**To do:** Transcribe exactly everything in the data below from the line containing "Na2Ti2Si2O9 (space group" down to the line containing "Computed values", both lines included and nothing further.
────────────────────────────────────────
First-principles data

Fr3Mn2O8 (space group R-3m, rhombohedral) by r2SCAN+U => mean Fr Bader volume 37.7 Å^3, mean Mn Bader volume 7.4 Å^3, mean O Bader volume 17.9 Å^3
La4Ga6O15 (space group Ima2, orthorhombic) by r²SCAN => mean La Bader volume 18.5 Å^3, mean Ga Bader volume 8.4 Å^3, mean O Bader volume 14.3 Å^3
Na2Ti2Si2O9 (space group Pbcn, orthorhombic) by r²SCAN => mean Na Bader volume 7.8 Å^3, mean Ti Bader volume 7.0 Å^3, mean Si Bader volume 2.8 Å^3, mean O Bader volume 14.4 Å^3
CsEr6CI12 (space group R-3, rhombohedral) by r2SCAN+rVV10 => mean Cs Bader volume 41.2 Å^3, mean Er Bader volume 16.8 Å^3, mean C Bader volume 21.2 Å^3, mean I Bader volume 45.4 Å^3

Computed values

| Compound | Space group | System | Theory | Remark | Result |
|---|---|---|---|---|---|
| Sn5Ge7 | P3m1 | - | r2SCAN0 | - | calculated energy separation between the highest filled and lowest empty states 0.169 eV |
| MgZr2Ir3 | P4/mmm | - | HSEsol | - | density of states within about 0.4 eV of the Fermi energy 0.375 states/eV per atom |
| MgHfPtZn | F-43m | neutral hafnium-on-magnesium antisite defect (HfMg), 32-atom host supercell | DFT (r2SCAN) | - | average outward displacement of the defect's nearest neighbors -0.034 Å; maximum host-atom displacement Δr_max 0.128 Å |
| VCr | Imma | (010)-oriented surface, d_slab = 8.1 Å | DFT (r2SCAN) | - | surface formation energy 3.1 J/m² |
| Hf4S4Se3Te | P3m1 | O substituting for S (site 1 of 4), 1 in 12 | rVV10 | - | ΔE_sub -2.2 eV |
| SrRuIrSi2 | I-4m2 | molybdenum incorporated on the ruthenium sublattice (MoRu), 1 of 5 replaced | DFT (PBEsol) | - | density of states within about 0.4 eV of the Fermi energy 0.453 states/eV per atom |
| Ca2SnTe3 | P-3m1 | (10-10)-oriented surface, d_slab = 11.6 Å | optB86b-vdW | doubtful: it includes the strain energy of another functional's geometry | surface formation energy 0.8 J/m² |
| K2HgSeTe | P21/m | - | DFT (r2SCAN) | - | conduction-band effective mass 0.21 mₑ |
| B8N3P4As | Pmm2 | neutral B-on-As antisite, 64-atom cell, from the pure elements | DFT-LDA | doubtful: it includes the strain energy of another functional's geometry | energy of formation 0.4 eV |
| V2Pt3Pd | Cmmm | (010) surface, 11.4 Å film | hybrid DFT (HSE06) | - | density of states within about 0.2 eV of the Fermi energy 0.471 states/eV per atom; spin polarization near E_F 42.42 %; max. atomic spin moment m_s 2.284 μ_B |
| Ba4Sn2SiGe9 | Cm | - | HSE12s | doubtful: it includes the strain energy of another functional's geometry | energy of mixing ΔE_mix (reference states: Ba4Sn3Ge9 and Ba4Si3Ge9, both in space group Cm) 3.451 meV per atom |
| Sc4O | C2/c | vanadium incorporated on the scandium sublattice (14-fold site), 1 of 24 replaced | DFT (r2SCAN) | - | density of states within about 0.4 eV of the Fermi energy 0.815 states/eV per atom; spin polarization near E_F -4.08 %; total spin magnetic moment of the cell 0.115 μ_B; max. atomic spin moment m_s 1.930 μ_B |
| NbVMoSi | Ama2 | - | vdW-DF3-opt2 | doubtful: it includes the strain energy of another functional's geometry | energy of mixing ΔE_mix (reference states: V2MoSi and Nb2MoSi, both in space group P42/mmc) 12.38 meV per atom |
| CePtIn | P-62m | (10-10)-oriented surface, d_slab = 6.5 Å | hybrid DFT (HSE06) | - | electron work function 2.9 eV |
| SrPd2Au4 | I4/mmm | (100) surface, 10.4 Å film | hybrid DFT (HSE06) | - | electron work function 4.5 eV |
| ordered Cd0.25Zn0.75S0.5Te0.5 | P-4m2 | chlorine incorporated on the sulfur sublattice (ClS), 1 of 8 replaced | hybrid DFT (HSE06) | - | calculated maximum bandgap in the neighbourhood of the Fermi energy 1.601 eV; calculated energy separation between the highest filled and lowest empty states 0.000 eV |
────────────────────────────────────────
**Exercise output:**
Na2Ti2Si2O9 (space group Pbcn, orthorhombic) by r²SCAN => mean Na Bader volume 7.8 Å^3, mean Ti Bader volume 7.0 Å^3, mean Si Bader volume 2.8 Å^3, mean O Bader volume 14.4 Å^3
CsEr6CI12 (space group R-3, rhombohedral) by r2SCAN+rVV10 => mean Cs Bader volume 41.2 Å^3, mean Er Bader volume 16.8 Å^3, mean C Bader volume 21.2 Å^3, mean I Bader volume 45.4 Å^3

Computed values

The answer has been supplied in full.